Only the lines from the start of the entries through the line with "K3CeAs2S8 2.14" are wanted; please output them exactly.
╔══
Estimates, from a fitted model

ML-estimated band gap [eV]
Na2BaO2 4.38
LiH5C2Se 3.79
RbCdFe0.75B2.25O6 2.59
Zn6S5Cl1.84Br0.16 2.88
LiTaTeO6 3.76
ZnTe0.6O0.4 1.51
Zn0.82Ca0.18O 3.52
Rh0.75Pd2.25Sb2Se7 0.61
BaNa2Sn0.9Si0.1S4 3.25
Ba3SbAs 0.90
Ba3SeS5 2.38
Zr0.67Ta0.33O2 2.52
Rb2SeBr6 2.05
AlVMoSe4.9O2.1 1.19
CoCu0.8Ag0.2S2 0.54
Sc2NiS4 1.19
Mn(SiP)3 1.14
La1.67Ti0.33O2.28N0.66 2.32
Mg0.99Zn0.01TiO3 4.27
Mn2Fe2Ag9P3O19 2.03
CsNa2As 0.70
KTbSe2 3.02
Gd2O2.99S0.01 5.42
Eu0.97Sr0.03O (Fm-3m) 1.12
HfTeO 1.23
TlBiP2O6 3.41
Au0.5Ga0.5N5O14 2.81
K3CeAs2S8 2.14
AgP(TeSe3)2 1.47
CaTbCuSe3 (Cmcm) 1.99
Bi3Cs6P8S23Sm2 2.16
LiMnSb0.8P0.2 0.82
╚══
Exercise result:
Estimates, from a fitted model

ML-estimated band gap [eV]
Na2BaO2 4.38
LiH5C2Se 3.79
RbCdFe0.75B2.25O6 2.59
Zn6S5Cl1.84Br0.16 2.88
LiTaTeO6 3.76
ZnTe0.6O0.4 1.51
Zn0.82Ca0.18O 3.52
Rh0.75Pd2.25Sb2Se7 0.61
BaNa2Sn0.9Si0.1S4 3.25
Ba3SbAs 0.90
Ba3SeS5 2.38
Zr0.67Ta0.33O2 2.52
Rb2SeBr6 2.05
AlVMoSe4.9O2.1 1.19
CoCu0.8Ag0.2S2 0.54
Sc2NiS4 1.19
Mn(SiP)3 1.14
La1.67Ti0.33O2.28N0.66 2.32
Mg0.99Zn0.01TiO3 4.27
Mn2Fe2Ag9P3O19 2.03
CsNa2As 0.70
KTbSe2 3.02
Gd2O2.99S0.01 5.42
Eu0.97Sr0.03O (Fm-3m) 1.12
HfTeO 1.23
TlBiP2O6 3.41
Au0.5Ga0.5N5O14 2.81
K3CeAs2S8 2.14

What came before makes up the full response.